**THE TASK**
From the entries below, output the line with "Simulation summary" and each following line up to and including the line with "Au2Ag3 (R-3m) |", exactly as written.

**EXTRACTED DATA**
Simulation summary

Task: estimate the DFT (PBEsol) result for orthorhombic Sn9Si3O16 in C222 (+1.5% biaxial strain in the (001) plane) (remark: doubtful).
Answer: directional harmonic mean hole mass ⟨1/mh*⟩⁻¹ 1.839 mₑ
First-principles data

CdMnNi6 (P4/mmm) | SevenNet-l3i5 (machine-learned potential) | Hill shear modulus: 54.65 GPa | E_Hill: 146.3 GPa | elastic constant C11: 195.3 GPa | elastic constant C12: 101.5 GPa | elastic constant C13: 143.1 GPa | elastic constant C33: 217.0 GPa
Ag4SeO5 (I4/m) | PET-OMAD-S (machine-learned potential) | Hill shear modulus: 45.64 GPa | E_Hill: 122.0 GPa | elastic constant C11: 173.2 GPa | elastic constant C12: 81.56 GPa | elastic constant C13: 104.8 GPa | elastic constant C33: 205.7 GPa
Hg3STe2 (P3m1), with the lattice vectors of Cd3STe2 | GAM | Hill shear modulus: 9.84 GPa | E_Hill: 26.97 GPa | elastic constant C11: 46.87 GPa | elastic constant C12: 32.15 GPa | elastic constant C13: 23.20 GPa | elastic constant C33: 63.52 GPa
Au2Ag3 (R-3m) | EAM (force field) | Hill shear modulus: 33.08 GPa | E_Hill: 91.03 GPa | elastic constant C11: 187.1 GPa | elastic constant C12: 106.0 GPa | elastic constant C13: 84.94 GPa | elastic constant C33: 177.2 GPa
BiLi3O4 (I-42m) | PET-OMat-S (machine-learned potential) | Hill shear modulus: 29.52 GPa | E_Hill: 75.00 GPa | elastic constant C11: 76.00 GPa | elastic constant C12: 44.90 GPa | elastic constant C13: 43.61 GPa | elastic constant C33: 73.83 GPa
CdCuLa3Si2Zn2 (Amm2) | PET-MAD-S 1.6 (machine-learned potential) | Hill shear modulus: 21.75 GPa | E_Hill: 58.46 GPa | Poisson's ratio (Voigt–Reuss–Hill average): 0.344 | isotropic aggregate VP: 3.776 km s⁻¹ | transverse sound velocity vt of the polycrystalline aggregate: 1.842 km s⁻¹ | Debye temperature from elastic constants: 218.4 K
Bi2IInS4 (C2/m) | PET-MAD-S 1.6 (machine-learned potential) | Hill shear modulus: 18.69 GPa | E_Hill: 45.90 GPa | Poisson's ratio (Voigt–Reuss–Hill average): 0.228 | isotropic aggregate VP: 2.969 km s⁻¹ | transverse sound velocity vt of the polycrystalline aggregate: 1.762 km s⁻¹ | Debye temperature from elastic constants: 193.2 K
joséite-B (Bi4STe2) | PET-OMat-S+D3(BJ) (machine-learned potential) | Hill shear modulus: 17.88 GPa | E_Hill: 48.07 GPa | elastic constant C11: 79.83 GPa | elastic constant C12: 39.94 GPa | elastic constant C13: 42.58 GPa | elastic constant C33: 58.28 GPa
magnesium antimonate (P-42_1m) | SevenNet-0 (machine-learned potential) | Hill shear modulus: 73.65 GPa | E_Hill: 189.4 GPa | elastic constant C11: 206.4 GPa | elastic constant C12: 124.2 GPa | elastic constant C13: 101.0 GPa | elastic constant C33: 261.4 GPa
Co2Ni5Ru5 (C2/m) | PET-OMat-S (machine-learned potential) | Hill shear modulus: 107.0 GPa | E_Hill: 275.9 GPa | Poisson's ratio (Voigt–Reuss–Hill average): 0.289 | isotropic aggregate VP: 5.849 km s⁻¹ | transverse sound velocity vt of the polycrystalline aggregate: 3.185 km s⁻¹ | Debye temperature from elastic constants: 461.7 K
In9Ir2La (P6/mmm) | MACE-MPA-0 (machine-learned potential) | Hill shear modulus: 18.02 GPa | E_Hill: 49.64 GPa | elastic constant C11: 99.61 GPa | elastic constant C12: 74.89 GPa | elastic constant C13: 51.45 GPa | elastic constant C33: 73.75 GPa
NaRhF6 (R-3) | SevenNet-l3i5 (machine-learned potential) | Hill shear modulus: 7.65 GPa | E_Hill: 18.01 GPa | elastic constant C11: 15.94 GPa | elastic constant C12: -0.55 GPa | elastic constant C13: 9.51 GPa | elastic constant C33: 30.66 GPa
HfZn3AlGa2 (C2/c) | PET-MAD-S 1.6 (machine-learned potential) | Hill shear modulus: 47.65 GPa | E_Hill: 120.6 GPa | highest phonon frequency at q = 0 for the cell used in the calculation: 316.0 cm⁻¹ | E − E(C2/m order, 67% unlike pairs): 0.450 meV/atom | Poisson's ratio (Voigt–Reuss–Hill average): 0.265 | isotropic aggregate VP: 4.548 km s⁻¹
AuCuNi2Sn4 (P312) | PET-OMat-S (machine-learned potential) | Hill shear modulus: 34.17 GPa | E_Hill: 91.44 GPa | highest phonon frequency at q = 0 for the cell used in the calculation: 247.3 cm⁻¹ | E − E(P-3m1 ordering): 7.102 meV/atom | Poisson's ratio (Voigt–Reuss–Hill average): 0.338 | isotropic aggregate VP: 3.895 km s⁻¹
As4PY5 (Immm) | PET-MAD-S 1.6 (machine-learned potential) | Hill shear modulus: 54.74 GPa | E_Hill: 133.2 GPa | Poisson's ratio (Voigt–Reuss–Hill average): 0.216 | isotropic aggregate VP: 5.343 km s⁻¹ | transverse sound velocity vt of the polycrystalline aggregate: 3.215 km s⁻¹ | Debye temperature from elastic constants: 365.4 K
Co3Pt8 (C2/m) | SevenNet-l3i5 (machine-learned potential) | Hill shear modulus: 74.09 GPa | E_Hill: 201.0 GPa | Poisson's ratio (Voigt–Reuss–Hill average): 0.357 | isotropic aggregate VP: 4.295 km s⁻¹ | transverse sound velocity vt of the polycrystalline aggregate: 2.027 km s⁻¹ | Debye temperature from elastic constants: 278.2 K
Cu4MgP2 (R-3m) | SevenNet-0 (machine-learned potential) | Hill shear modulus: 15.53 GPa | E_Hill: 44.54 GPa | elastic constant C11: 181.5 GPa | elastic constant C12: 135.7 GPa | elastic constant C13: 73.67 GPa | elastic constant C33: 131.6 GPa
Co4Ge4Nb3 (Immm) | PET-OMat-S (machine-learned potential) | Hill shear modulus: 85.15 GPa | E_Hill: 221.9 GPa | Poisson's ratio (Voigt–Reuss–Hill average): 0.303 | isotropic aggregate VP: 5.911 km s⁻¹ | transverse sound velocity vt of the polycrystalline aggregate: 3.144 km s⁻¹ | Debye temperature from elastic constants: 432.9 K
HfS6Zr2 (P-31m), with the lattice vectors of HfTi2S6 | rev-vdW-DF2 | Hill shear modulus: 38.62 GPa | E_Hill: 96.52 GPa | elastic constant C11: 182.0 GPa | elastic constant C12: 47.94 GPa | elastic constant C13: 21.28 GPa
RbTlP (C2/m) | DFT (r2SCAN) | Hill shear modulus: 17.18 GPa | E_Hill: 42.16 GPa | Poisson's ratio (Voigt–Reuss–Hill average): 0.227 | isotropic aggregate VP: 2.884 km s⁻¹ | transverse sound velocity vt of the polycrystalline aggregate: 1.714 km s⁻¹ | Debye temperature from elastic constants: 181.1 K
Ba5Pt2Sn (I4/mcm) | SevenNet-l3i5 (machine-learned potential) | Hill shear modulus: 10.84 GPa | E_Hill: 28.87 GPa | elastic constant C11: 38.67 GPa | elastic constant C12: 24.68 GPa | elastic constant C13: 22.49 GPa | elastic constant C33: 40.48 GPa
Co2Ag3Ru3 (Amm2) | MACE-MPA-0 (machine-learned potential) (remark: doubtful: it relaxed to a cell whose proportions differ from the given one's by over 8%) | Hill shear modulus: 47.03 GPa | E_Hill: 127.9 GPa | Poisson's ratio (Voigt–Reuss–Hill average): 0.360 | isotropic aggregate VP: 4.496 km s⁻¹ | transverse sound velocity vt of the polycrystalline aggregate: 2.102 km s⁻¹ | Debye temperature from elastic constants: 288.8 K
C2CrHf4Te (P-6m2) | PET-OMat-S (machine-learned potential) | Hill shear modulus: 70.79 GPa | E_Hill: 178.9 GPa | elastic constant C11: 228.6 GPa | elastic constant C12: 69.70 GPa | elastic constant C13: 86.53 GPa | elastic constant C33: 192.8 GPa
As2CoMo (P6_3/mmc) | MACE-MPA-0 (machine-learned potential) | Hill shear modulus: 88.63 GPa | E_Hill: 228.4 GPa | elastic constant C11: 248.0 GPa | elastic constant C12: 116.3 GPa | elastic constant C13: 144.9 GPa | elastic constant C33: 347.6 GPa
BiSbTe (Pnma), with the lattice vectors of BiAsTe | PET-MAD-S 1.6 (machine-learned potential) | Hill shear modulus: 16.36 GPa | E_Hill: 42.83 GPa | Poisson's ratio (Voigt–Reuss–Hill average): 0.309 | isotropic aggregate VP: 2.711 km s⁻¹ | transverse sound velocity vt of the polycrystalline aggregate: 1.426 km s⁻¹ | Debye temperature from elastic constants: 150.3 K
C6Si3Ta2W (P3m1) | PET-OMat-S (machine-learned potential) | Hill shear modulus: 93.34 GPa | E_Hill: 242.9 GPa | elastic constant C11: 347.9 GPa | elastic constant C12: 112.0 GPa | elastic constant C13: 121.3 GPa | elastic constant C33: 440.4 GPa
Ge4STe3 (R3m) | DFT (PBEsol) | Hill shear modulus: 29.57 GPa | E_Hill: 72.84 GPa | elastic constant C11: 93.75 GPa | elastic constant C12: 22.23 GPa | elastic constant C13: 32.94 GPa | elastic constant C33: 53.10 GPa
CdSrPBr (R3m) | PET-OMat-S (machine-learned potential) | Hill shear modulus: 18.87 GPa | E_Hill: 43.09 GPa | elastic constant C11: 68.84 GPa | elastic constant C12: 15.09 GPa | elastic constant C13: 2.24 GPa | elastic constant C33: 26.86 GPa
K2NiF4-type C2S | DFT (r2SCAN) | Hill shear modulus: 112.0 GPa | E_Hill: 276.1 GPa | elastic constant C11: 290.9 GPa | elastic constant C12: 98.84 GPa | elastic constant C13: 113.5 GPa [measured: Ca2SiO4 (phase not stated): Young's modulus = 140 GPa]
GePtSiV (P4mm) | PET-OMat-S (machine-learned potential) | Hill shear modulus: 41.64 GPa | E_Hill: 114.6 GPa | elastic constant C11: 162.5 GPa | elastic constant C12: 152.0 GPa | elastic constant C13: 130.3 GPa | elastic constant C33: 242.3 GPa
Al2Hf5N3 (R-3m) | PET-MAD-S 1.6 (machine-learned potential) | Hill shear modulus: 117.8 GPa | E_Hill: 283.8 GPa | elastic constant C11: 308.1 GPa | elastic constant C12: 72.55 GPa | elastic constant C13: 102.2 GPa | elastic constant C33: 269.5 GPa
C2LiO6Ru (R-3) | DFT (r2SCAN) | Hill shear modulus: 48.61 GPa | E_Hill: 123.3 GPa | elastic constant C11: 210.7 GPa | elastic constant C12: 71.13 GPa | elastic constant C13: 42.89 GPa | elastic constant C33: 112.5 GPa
---
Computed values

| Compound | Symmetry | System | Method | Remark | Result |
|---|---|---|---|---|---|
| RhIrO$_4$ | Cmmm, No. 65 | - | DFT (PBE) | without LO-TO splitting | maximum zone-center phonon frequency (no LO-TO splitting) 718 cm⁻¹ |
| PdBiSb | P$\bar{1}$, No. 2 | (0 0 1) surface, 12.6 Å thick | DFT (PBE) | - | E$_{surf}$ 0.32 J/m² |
* * *
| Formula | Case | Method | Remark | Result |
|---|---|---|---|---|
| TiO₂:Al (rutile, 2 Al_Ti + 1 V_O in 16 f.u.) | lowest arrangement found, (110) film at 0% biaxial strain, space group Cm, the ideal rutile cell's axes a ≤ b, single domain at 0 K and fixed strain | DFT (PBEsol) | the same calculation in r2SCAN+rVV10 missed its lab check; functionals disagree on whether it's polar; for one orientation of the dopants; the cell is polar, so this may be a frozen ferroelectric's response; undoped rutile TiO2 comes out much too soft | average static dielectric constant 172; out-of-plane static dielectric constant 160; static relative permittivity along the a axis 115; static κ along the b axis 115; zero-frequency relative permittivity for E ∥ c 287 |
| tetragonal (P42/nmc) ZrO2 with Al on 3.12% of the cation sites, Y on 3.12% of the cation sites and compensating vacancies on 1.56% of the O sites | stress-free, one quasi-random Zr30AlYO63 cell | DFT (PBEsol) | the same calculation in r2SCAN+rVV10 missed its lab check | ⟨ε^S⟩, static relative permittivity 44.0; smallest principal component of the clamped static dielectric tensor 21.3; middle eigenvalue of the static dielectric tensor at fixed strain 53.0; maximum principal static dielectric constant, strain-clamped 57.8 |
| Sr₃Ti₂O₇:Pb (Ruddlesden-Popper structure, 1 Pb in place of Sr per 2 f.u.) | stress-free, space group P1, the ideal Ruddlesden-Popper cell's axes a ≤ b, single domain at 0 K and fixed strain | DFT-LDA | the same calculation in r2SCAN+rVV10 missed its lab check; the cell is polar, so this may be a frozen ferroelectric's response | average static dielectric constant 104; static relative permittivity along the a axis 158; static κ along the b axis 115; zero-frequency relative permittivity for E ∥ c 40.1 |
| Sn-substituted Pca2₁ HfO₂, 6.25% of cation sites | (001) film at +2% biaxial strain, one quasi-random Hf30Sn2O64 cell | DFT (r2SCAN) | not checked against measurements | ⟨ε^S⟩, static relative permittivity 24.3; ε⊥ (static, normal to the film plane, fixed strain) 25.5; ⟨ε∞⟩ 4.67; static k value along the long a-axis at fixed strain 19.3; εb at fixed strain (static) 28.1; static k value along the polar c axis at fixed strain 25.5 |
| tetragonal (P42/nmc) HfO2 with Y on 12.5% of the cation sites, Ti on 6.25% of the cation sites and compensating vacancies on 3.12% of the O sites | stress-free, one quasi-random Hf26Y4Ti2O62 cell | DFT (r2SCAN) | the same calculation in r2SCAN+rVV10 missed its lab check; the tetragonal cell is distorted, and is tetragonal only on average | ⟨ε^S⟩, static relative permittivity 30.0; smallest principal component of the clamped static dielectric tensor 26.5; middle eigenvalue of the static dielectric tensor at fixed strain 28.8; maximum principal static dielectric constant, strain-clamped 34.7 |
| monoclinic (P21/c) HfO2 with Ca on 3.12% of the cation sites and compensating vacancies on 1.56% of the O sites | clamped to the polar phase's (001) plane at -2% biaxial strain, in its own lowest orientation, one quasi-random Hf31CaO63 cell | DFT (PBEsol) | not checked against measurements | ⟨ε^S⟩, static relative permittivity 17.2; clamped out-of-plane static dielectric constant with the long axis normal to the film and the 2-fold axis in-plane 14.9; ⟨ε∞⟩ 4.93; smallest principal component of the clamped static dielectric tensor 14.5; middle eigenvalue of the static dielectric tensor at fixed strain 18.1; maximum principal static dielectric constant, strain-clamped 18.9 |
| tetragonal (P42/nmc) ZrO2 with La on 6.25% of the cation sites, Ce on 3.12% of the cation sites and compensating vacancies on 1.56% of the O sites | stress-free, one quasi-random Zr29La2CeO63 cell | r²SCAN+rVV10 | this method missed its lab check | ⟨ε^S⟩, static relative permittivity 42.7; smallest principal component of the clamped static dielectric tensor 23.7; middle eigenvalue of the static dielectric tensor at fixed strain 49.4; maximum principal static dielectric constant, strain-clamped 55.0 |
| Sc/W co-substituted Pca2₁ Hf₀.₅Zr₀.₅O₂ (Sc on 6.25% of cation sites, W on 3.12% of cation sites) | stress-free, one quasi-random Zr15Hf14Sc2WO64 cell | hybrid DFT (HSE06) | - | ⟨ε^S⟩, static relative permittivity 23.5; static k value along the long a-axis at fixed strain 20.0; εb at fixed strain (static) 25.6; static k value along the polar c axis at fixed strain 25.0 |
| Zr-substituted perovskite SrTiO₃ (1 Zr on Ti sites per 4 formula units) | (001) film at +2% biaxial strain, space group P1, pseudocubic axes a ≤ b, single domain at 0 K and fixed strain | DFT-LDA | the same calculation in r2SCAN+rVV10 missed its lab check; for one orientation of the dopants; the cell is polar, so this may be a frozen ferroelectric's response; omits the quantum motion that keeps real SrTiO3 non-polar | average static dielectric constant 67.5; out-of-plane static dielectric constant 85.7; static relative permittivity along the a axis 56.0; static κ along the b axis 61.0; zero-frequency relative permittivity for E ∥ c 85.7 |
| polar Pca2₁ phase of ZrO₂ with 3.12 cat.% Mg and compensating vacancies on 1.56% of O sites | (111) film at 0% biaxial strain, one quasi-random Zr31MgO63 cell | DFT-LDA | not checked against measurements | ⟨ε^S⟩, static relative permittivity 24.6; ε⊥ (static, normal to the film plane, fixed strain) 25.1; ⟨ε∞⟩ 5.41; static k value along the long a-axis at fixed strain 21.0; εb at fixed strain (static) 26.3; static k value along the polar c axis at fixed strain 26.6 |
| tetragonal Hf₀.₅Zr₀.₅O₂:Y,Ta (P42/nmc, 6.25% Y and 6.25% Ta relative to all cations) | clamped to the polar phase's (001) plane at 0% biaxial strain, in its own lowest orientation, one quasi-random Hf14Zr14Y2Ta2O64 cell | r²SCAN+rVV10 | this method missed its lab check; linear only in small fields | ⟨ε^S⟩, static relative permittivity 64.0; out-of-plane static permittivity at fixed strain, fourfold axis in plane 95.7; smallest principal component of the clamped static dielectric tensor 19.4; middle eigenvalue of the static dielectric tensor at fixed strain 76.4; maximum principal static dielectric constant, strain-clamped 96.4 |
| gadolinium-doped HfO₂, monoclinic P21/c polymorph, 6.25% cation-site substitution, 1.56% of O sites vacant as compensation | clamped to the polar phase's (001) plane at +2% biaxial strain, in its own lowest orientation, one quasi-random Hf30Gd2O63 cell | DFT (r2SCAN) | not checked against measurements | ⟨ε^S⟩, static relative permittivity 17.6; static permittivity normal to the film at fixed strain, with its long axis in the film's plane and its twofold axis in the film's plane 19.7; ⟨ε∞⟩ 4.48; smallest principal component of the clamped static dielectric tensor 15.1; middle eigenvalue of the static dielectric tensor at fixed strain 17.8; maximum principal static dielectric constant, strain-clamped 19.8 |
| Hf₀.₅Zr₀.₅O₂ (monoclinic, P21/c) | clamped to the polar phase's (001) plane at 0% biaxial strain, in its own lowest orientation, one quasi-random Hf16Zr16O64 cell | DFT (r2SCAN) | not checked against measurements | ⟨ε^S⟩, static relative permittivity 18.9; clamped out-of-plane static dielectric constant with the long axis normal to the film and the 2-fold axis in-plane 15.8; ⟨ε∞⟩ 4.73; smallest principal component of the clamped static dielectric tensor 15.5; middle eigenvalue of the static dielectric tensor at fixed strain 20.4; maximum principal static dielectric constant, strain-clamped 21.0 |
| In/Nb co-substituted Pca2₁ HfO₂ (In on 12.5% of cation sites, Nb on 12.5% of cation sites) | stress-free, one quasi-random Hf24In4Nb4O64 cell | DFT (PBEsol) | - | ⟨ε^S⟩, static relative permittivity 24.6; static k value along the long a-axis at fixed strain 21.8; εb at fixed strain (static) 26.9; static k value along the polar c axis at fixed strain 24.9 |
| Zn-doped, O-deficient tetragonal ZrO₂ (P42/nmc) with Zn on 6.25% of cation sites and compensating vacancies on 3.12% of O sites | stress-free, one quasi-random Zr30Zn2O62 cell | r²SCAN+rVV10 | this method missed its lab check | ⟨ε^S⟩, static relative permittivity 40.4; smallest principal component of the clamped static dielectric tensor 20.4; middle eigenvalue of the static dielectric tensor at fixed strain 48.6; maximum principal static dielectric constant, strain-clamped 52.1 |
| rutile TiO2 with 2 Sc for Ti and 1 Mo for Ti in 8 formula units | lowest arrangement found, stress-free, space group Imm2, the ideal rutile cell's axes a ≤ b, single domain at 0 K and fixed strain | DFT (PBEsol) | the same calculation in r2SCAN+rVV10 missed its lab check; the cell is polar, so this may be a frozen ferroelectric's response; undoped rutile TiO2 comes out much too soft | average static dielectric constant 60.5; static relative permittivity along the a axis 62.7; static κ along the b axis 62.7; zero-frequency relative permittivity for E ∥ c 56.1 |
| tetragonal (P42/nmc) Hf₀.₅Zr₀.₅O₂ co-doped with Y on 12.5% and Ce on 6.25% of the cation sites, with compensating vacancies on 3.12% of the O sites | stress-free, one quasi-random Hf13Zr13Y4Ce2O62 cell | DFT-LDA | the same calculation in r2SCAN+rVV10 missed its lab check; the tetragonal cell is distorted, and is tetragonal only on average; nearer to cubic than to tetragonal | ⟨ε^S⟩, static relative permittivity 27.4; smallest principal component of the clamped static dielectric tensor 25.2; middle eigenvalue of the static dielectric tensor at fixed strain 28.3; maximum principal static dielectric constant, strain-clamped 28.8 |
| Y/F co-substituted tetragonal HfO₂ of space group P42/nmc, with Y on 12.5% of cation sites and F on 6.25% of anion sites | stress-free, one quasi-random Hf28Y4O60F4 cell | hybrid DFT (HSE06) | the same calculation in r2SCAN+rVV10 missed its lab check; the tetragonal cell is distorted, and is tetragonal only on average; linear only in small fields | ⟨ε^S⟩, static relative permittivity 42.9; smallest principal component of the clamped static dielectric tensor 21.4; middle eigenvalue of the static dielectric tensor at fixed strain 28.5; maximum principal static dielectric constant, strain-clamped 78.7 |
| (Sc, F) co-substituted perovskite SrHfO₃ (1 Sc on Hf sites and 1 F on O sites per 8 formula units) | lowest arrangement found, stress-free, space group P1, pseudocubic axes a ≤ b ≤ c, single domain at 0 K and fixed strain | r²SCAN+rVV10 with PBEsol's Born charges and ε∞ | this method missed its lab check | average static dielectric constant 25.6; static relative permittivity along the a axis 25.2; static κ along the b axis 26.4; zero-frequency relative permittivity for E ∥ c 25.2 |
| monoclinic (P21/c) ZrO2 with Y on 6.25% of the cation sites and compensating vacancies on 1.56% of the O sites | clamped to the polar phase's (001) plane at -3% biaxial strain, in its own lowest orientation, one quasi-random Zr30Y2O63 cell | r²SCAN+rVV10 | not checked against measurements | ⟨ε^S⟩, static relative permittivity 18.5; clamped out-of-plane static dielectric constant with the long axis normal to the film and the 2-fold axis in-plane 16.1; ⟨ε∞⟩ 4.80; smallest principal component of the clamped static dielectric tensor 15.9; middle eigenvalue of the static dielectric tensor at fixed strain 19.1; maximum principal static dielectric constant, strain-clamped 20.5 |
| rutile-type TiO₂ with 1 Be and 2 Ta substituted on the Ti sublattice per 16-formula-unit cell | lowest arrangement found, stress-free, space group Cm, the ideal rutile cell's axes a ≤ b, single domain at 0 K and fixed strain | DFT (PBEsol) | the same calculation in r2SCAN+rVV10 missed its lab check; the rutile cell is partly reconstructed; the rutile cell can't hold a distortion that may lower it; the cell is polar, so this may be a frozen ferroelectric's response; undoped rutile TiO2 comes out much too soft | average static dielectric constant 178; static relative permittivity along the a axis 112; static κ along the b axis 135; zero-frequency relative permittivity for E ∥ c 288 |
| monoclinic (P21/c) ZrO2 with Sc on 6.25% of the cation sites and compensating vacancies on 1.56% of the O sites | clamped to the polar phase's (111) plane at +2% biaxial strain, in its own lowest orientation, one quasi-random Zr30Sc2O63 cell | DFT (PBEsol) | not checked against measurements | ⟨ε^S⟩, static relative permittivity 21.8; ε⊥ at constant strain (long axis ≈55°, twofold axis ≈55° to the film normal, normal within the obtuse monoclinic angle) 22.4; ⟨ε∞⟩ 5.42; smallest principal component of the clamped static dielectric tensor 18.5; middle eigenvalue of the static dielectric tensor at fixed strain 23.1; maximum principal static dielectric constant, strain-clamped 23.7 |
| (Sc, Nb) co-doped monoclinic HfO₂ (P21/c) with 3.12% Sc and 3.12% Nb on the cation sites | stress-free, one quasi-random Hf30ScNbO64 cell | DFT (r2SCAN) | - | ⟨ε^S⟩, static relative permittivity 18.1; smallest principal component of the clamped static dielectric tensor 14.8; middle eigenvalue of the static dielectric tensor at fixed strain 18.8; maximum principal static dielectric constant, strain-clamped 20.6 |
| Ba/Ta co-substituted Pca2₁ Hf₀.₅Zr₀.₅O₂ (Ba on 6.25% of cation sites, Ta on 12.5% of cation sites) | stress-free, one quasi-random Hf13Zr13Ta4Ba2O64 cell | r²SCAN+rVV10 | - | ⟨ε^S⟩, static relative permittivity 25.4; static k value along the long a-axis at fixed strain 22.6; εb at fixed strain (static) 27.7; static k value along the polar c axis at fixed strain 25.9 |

**OUTPUT FOR THIS TASK**
Simulation summary

Task: estimate the DFT (PBEsol) result for orthorhombic Sn9Si3O16 in C222 (+1.5% biaxial strain in the (001) plane) (remark: doubtful).
Answer: directional harmonic mean hole mass ⟨1/mh*⟩⁻¹ 1.839 mₑ
First-principles data

CdMnNi6 (P4/mmm) | SevenNet-l3i5 (machine-learned potential) | Hill shear modulus: 54.65 GPa | E_Hill: 146.3 GPa | elastic constant C11: 195.3 GPa | elastic constant C12: 101.5 GPa | elastic constant C13: 143.1 GPa | elastic constant C33: 217.0 GPa
Ag4SeO5 (I4/m) | PET-OMAD-S (machine-learned potential) | Hill shear modulus: 45.64 GPa | E_Hill: 122.0 GPa | elastic constant C11: 173.2 GPa | elastic constant C12: 81.56 GPa | elastic constant C13: 104.8 GPa | elastic constant C33: 205.7 GPa
Hg3STe2 (P3m1), with the lattice vectors of Cd3STe2 | GAM | Hill shear modulus: 9.84 GPa | E_Hill: 26.97 GPa | elastic constant C11: 46.87 GPa | elastic constant C12: 32.15 GPa | elastic constant C13: 23.20 GPa | elastic constant C33: 63.52 GPa
Au2Ag3 (R-3m) | EAM (force field) | Hill shear modulus: 33.08 GPa | E_Hill: 91.03 GPa | elastic constant C11: 187.1 GPa | elastic constant C12: 106.0 GPa | elastic constant C13: 84.94 GPa | elastic constant C33: 177.2 GPa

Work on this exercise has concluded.